> _WORK TO BE COMPLETED_:
Give every line of the listing back, exactly as written.

> _DATA SECTION_:
Calculated properties

Q: What does r2SCAN give for Li3Ir2Pd [P-6m2, #187]?
A: The D_calc is 10.63 g/cc, the E_compound − E_competing phases is 28 meV/atom, the cohesive energy of the solid is 4.14 eV/atom and the N(E_F) is 0.55 per eV per atom.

> _REPLY_:
Calculated properties

Q: What does r2SCAN give for Li3Ir2Pd [P-6m2, #187]?
A: The D_calc is 10.63 g/cc, the E_compound − E_competing phases is 28 meV/atom, the cohesive energy of the solid is 4.14 eV/atom and the N(E_F) is 0.55 per eV per atom.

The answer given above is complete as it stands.